= PROBLEM DETAILS =
Please quote exactly the lines below from the line containing "PbNb₂O₆ (lead metaniobate)" to the line containing "ML-DFT (r2SCAN) gives a", both lines included, and nothing else.

*** Opening GIVEN INFORMATION ***

ML-HSE06+D3 predicts that HgCu₂SnO₂Se₂ [C2] has an atomic volume of 18.4 Å3/atom.
ML-DFT-r2SCAN predicts that Y4Tm2SO12 [R-3] has a wavenumber of the most intense infrared band of 412 cm^-1.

ML estimates for possibly hypothetical materials

ML-r²SCAN+rVV10 run on Im-3m Nb(110) on Pm-3m KHgF3(100) (remark: this method failed a lab check) finished: work of separation = 4.34 J/m²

- PrGa2CuTe2Au2Se4 (space group C2/m, no. 12): ML-r²SCAN and r²SCAN+rVV10 reflectance below the gap 0.258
# Machine-learning estimates for materials that may not exist (not simulated directly)

When AlGaLu2O6 (Imm2) is calculated with ML-r²SCAN+U+rVV10, the shear modulus μ is 89 GPa.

# ML estimates

Formula; Symmetry; Functional; Remark; Result
SbAsSe₄; No. 5; ML-r2SCAN+rVV10; -; average electron effective mass 0.37 mₑ
V₂RhIr₅ (104); No. 123; ML-DFT (r2SCAN); -; E_vac − EF 5.17 eV
Pm-3m RuAl(100) on I4/mmm SnF4(001); -; ML-r2SCAN+rVV10 with HSE06 band edges; this method failed a lab check; n-type Schottky barrier height 0.00 eV
MnCuB (001); No. 63; ML-DFT (r2SCAN); -; surface energy 2.15 J/m²
Mg₈Cd₄Zn₃SnS₁₆; No. 119; ML-DFT (r2SCAN); -; ΔHf -1.21 eV per atom
4H-SiC(000-1) with a ScPt overlayer; -; ML-r2SCAN with HSE06 band edges; this method failed a lab check; n-type Schottky barrier height 1.68 eV
interface of LaAlₓLu₁₋ₓO₃ (x = 0.75) with NaNbO₃ grown on SrTiO₃(001); -; an ML model of a dielectric-dependent hybrid + spin-orbit coupling; this method failed a lab check; conduction band offset Ec(NaNbO₃) − Ec(LaAl₀.₇₅Lu₀.₂₅O₃) -2.90 eV
BeCdGe₂P₄; No. 121; ML-DFT (r2SCAN); -; ΔHf -0.19 eV per atom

Approximate values from a learned model for known or invented materials (not first-principles results):

[ML-r²SCAN+rVV10] PbMg(BO3)2 (R-3): ΔH_f = -2.3 eV/atom
[ML-r²SCAN+rVV10] Mo7ReS16 (R-3): ΔH_f = -0.9 eV/atom
[ML-r2SCAN meta-GGA] Hf3TiGePt3O16 (C2/c): ΔH_f = -2.3 eV/atom
[ML-r2SCAN meta-GGA] Ba21P4S14 (C2/m): ΔH_f = -2.0 eV/atom
[ML-r²SCAN+U+rVV10] ScInMnI6 (P-31c): ΔH_f = -1.0 eV/atom
[ML-r²SCAN+rVV10] Al3Te4 (R-3): ΔH_f = -0.4 eV/atom
[ML-r2SCAN meta-GGA] YCu2P2 (P-3m1): ΔH_f = -0.8 eV/atom
[ML-r2SCAN meta-GGA] SrAg2Se2 (R-3m): ΔH_f = -1.0 eV/atom
[ML-r2SCAN meta-GGA] La26Ge9Te12P6 (R-3m): ΔH_f = -1.6 eV/atom
[ML-r²SCAN+U] columbite nickel(II) niobate: ΔH_f = -2.6 eV/atom
[ML-r2SCAN meta-GGA] Ca5LaPd6 (Cmmm): ΔH_f = -0.7 eV/atom
[ML-r2SCAN meta-GGA] Nd3HgN (Pm-3m): ΔH_f = -0.9 eV/atom
[ML-r2SCAN meta-GGA] YNiC (P4_2/mmc): ΔH_f = -0.4 eV/atom
[ML-r2SCAN meta-GGA] Gd2Mg2O5 (Cmcm): ΔH_f = -3.3 eV/atom
[ML-r2SCAN meta-GGA] WYbGaF6 (P-31c): ΔH_f = -2.9 eV/atom
[ML-r2SCAN meta-GGA] Nb3C2 (R-3c): ΔH_f = -0.6 eV/atom
[ML-r2SCAN meta-GGA] BaMo2O7 (Cc): ΔH_f = -2.4 eV/atom
[ML-r2SCAN meta-GGA] NaLa4LuO8 (Cmmm): ΔH_f = -3.5 eV/atom
[ML-PBE0] AcZrVO6 (C2/m): ΔH_f = -3.2 eV/atom
[ML-r2SCAN meta-GGA] TmFePd6 (Fm-3m): ΔH_f = -0.5 eV/atom
[ML-r²SCAN+rVV10] Sr3PdTe4 (I4/mmm): ΔH_f = -1.5 eV/atom
[ML-r2SCAN meta-GGA] TiCr3Zn2C2 (P1): ΔH_f = -0.2 eV/atom
[ML-r2SCAN meta-GGA] HfPtGa (P2/c): ΔH_f = -1.0 eV/atom
[ML-DFT-LDA] Ti3Pd2Pt (P4/mmm): ΔH_f = -0.7 eV/atom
crystal	symmetry	system	functional	remark	acceptor level (0/-1) above E<sub>v</sub> [eV]
Sr<sub>3</sub>In<sub>2</sub>P<sub>4</sub>	#15	In<sub>i</sub> center	ML-HSE06 hybrid DFT	further charges may be stable	1.5
Sr<sub>3</sub>Mg<sub>2</sub>Au<sub>2</sub>As<sub>4</sub>	#164	Al<sub>Mg</sub> center	ML-HSE06 hybrid DFT	further charges may be stable	0.6
SnSe<sub>2</sub>	#14	Sn<sub>Se</sub> center	ML-HSE06 hybrid DFT	further charges may be stable	1.6
As<sub>2</sub>Pd<sub>2</sub>O<sub>5</sub>	#84	O<sub>i</sub> center	ML-HSE06 hybrid DFT	further charges may be stable	1.2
Estimates from a network trained on simulations for real and hypothetical materials.

When the InAg₆Mg₂ (411) surface (I4/mmm) is calculated with ML-RPBE, the OH adsorption energy (RPBE) is -0.5 eV. When the (012) surface of Pa3Co2Ni3Ge2 (Pmmm) is calculated with ML-r2SCAN meta-GGA, the r²SCAN adsorption energy of H is -0.9 eV. We ran ML-RPBE on the (001) surface of Sc4N5 (I4/m) and found that its Ead of C using RPBE is 2.3 eV. We ran ML-BEEF-vdW, on RPBE's structures on the In₃Pd₂Dy (101̄0) surface (P6₃/mmc) and found that its energy of adsorption Ead of sulfur at the BEEF-vdW level is -2.1 eV.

Values estimated by a neural network for materials that may not exist (not simulated directly)

ML-r2SCAN+U run on Na2Mn2CrO6 (space group C2) finished: largest spin magnetic moment in an atom-centered sphere = 3.3 Bohr magnetons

ML estimates for materials that may not exist (not calculations):

* YIr2Ga4 in I4/mmm: ML-r2SCAN ρλ along the worst axis 18.9 ×10⁻¹⁶ Ω m²
* LaSeIn in P-62m: ML-r2SCAN ρλ along the worst axis 70 ×10⁻¹⁶ Ω m²
* BaCrNi6Ge7 (barium chromium nickel germanide) in Cmmm: ML-r2SCAN ρλ along the worst axis 68 ×10⁻¹⁶ Ω m²
* intermetallic Ta2NbPt8 in C2/m: ML-r2SCAN ρλ along the worst axis 29.0 ×10⁻¹⁶ Ω m²
* intermetallic Pd3AgGa8 in R-3: ML-r2SCAN ρλ along the worst axis 17.7 ×10⁻¹⁶ Ω m²
* Zr3Ti9Rh4S24 (zirconium titanium rhodium sulfide) in P-31c: ML-r2SCAN ρλ along the worst axis 48.1 ×10⁻¹⁶ Ω m²
* Ti2VZn2FeB11 in Cm: ML-r2SCAN ρλ along the worst axis 53 ×10⁻¹⁶ Ω m²
* Y5InGa4Ni2Pt10 in Amm2: ML-r2SCAN ρλ along the worst axis 40.9 ×10⁻¹⁶ Ω m²
* intermetallic MgFe4Pt5 in P4/mmm: ML-r2SCAN ρλ along the worst axis 16.4 ×10⁻¹⁶ Ω m²
* YSc6HgMoN5 in Imm2: ML-r2SCAN ρλ along the worst axis 139 ×10⁻¹⁶ Ω m²
* Mg3Zn3Cu2Sn8 in P2/m: ML-r2SCAN ρλ along the worst axis 21.9 ×10⁻¹⁶ Ω m²
* intermetallic Mg2AlRuAu2 in P63mc: ML-r2SCAN ρλ along the worst axis 22.1 ×10⁻¹⁶ Ω m²
* intermetallic Ni6ZnGa8 in R-3: ML-r2SCAN ρλ along the worst axis 16.3 ×10⁻¹⁶ Ω m²
* intermetallic Sc2CoCuIn4 in R-3m: ML-r2SCAN ρλ along the worst axis 37.7 ×10⁻¹⁶ Ω m²
* intermetallic Ni2CuAu in I-4m2: ML-r2SCAN ρλ along the worst axis 9.9 ×10⁻¹⁶ Ω m²
* Nd3Hf8P3Ru6C9 in Cmcm: ML-r2SCAN ρλ along the worst axis 64 ×10⁻¹⁶ Ω m²
* intermetallic Rh2AuZn8 in R-3m: ML-r2SCAN ρλ along the worst axis 16.8 ×10⁻¹⁶ Ω m²
* intermetallic Sc2Ti2MnAl in Pmmm: ML-r2SCAN ρλ along the worst axis 45.6 ×10⁻¹⁶ Ω m²
* intermetallic MgThPd6 in P4/mmm: ML-r2SCAN ρλ along the worst axis 18.3 ×10⁻¹⁶ Ω m²
* Co3Ni5 in Cmmm: ML-r2SCAN ρλ along the worst axis 8.5 ×10⁻¹⁶ Ω m²
* La4ZnC in C2/c: ML-r2SCAN ρλ along the worst axis 39.4 ×10⁻¹⁶ Ω m²
* HfCa2AgC (hafnium calcium silver carbide) in Pmmm: ML-r2SCAN+rVV10 ρλ along the worst axis 38.9 ×10⁻¹⁶ Ω m²
* intermetallic YZr2Ru3 in P4/mmm: ML-r2SCAN ρλ along the worst axis 16.0 ×10⁻¹⁶ Ω m²
* intermetallic LuNi3Pd2 in P-3m1: ML-r2SCAN ρλ along the worst axis 17.0 ×10⁻¹⁶ Ω m²
* PuFeC2 (plutonium iron carbide) in P4/nmm: ML-r2SCAN ρλ along the worst axis 68 ×10⁻¹⁶ Ω m²
* intermetallic CaRu2Sn in P63/mmc: ML-r2SCAN ρλ along the worst axis 55 ×10⁻¹⁶ Ω m²
* Cu4Te2SeS in I-42m: ML-r2SCAN ρλ along the worst axis 16.4 ×10⁻¹⁶ Ω m²
* Sc2Ti2AlGeMo12 in P4/nmm: ML-r2SCAN ρλ along the worst axis 29.7 ×10⁻¹⁶ Ω m²
* Y4GeP2S in P-6m2: ML-r2SCAN ρλ along the worst axis 113 ×10⁻¹⁶ Ω m²
* Mn4Pd5Pt2 in C2/m: ML-r2SCAN ρλ along the worst axis 27.2 ×10⁻¹⁶ Ω m²
* intermetallic PdCu2Au8 in P6/mmm: ML-r2SCAN ρλ along the worst axis 11.2 ×10⁻¹⁶ Ω m²
* MgAl9V2Co4Ir8 in P2/m: ML-r2SCAN ρλ along the worst axis 54 ×10⁻¹⁶ Ω m²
Learned estimates of DFT results for real and hypothetical materials (not calculations)

Cd₂GeSiP₄ (I4̄, no. 82), substitutional Al impurity at the Ge site (Al_Ge), in the growth regime where the defect forms most readily by ML-r2SCAN with HSE06 band edges (remark: further charges may be stable) -> formation energy (E_F = E_g/2) 0.00 eV
film of hexagonal NiSb (0001) on cubic AgSbF₆ (100) by ML-r2SCAN+rVV10 (remark: this method failed a lab check) -> separation work 1.20 J m⁻²
PbNb₂O₆ (lead metaniobate) (C2/m, no. 12), Pb self-interstitial (Pbᵢ) by ML-DD-RSH-CAM (remark: further charges may be stable) -> donor level (1+/0) above E_v 3.61 eV
1L-MoTe₂ on a ZrN (100) electrode by ML-r2SCAN+rVV10 -> unrelaxed work of separation W_sep 1.23 J m⁻²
Learned estimates of DFT results for real and hypothetical materials (not first-principles results).

MgInGa6 (P4/mmm)
functional: ML-r2SCAN
interband ε2 at 0.5 eV: 207

La4GeTe2Se (P2/m)
functional: ML-r2SCAN+rVV10
interband ε2 at 0.5 eV: 11

AgRhAu (P-62m, hexagonal)
functional: ML-r2SCAN
interband ε2 at 0.5 eV: 93

Ge5Cu3 (Cmmm)
functional: ML-r2SCAN
interband ε2 at 0.5 eV: 94

SnCo₃Hf₁₃S₁₉ (P-6, hexagonal)
functional: ML-r2SCAN
interband ε2 at 0.5 eV: 18

MoCoSrAs₂ (I-4m2, tetragonal)
functional: ML-r2SCAN
interband ε2 at 0.5 eV: 21

Ga₉PtMg₂ (P4/mmm, tetragonal)
functional: ML-r2SCAN
interband ε2 at 0.5 eV: 165

Ir₃TiSc₂ (P4/mmm, tetragonal)
functional: ML-r2SCAN
interband ε2 at 0.5 eV: 38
ML-r2SCAN, quasi-harmonic to first order predicts that HeLa8N8 (F-43m) has a direction-averaged linear expansion coefficient αL(300 K) computed with the r2SCAN functional of 8.4 ppm/K.

ML-DFT (r2SCAN) gives a crystalline TiW electrode on a-ZrO2 (remark: a learned potential made the glass) a rigid work of separation of 4.10 J m-2.

ML-r2SCAN+rVV10 predicts that Zr3Ga3Al (C2/m) has a predicted bandgap energy of 0.00 eV.

ML-DFT (r2SCAN) gives ZrCr2 on ZnS(110) an areal energy density of the interface of -0.15 J m-2.

ML-r2SCAN+rVV10 with HSE06 band edges predicts that Mn on Sc's site in BaAgScSe3 (P21/m) (remark: further charges may be stable) has a (1-/0) CTL above the VBM of 0.26 eV.

ML-r2SCAN+rVV10 with HSE06 band edges predicts that Fm-3m Ag(110) on P212121 BeO2H2(011) (remark: this method failed a lab check) has a Schottky barrier Φn of 2.47 eV.

ML-r2SCAN+rVV10 gives the (001) facet of CaCrO4·H2O (Pbca) a surface energy of 0.52 J m-2.

ML-r2SCAN with HSE06 band edges predicts that InAlAs2(001) covered by Hf2Ga3 (remark: this method failed a lab check) has a Schottky barrier Φn of 0.53 eV.

ML-r2SCAN with HSE06 band edges predicts that O_{F} in LuMoO4F (C2/m) (remark: further charges may be stable) has a (0/1+) CTL above the VBM of 1.28 eV.

ML-r2SCAN+rVV10 predicts that the monolayer α-In2Se3 (tetrahedral In down)/Ga(010) interface has an unrelaxed W_sep of 0.47 J m-2.

ML-r2SCAN+rVV10 gives amorphous 71.5ZnO–16.8SnO2–7.3In2O3–4.5Ga2O3 (mol%) (remark: a learned potential made the glass) a Young's modulus (Y) of 104 GPa.

an ML model of a dielectric-dependent hybrid + spin-orbit coupling gives BiScO3/SrSn0.5Ti0.5O3 on BiAl0.5Lu0.5O3(001) (remark: this method failed a lab check) a ΔEc (second layer relative to the first layer) of 0.49 eV.

ML-r2SCAN+rVV10 with HSE06 band edges gives Nd2O2S(0001) [P-3m1] with a LaSe(100) [Fm-3m] overlayer (remark: this method failed a lab check; 4f levels left out) a Schottky barrier Φn of 0.40 eV.

ML-DFT (r2SCAN) predicts that V_{O}^{0} in Ge2ON2 (C2/c) (under oxygen-rich conditions) has an E_f of 3.21 eV.

ML-r2SCAN+rVV10 gives amorphous 95.3SiO2–4.7Na2O (mol%) (remark: a learned potential made the glass) a formation energy relative to the pure elements of -2.95 eV per atom.

ML-r2SCAN+rVV10 with HSE06 band edges gives the monolayer WSSe (S side down)/Zr(0001) interface (remark: this method failed a lab check) a Schottky barrier Φn of 0.70 eV.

*** Closing GIVEN INFORMATION ***

= EXERCISE RESULT =
PbNb₂O₆ (lead metaniobate) (C2/m, no. 12), Pb self-interstitial (Pbᵢ) by ML-DD-RSH-CAM (remark: further charges may be stable) -> donor level (1+/0) above E_v 3.61 eV
1L-MoTe₂ on a ZrN (100) electrode by ML-r2SCAN+rVV10 -> unrelaxed work of separation W_sep 1.23 J m⁻²
Learned estimates of DFT results for real and hypothetical materials (not first-principles results).

MgInGa6 (P4/mmm)
functional: ML-r2SCAN
interband ε2 at 0.5 eV: 207

La4GeTe2Se (P2/m)
functional: ML-r2SCAN+rVV10
interband ε2 at 0.5 eV: 11

AgRhAu (P-62m, hexagonal)
functional: ML-r2SCAN
interband ε2 at 0.5 eV: 93

Ge5Cu3 (Cmmm)
functional: ML-r2SCAN
interband ε2 at 0.5 eV: 94

SnCo₃Hf₁₃S₁₉ (P-6, hexagonal)
functional: ML-r2SCAN
interband ε2 at 0.5 eV: 18

MoCoSrAs₂ (I-4m2, tetragonal)
functional: ML-r2SCAN
interband ε2 at 0.5 eV: 21

Ga₉PtMg₂ (P4/mmm, tetragonal)
functional: ML-r2SCAN
interband ε2 at 0.5 eV: 165

Ir₃TiSc₂ (P4/mmm, tetragonal)
functional: ML-r2SCAN
interband ε2 at 0.5 eV: 38
ML-r2SCAN, quasi-harmonic to first order predicts that HeLa8N8 (F-43m) has a direction-averaged linear expansion coefficient αL(300 K) computed with the r2SCAN functional of 8.4 ppm/K.

ML-DFT (r2SCAN) gives a crystalline TiW electrode on a-ZrO2 (remark: a learned potential made the glass) a rigid work of separation of 4.10 J m-2.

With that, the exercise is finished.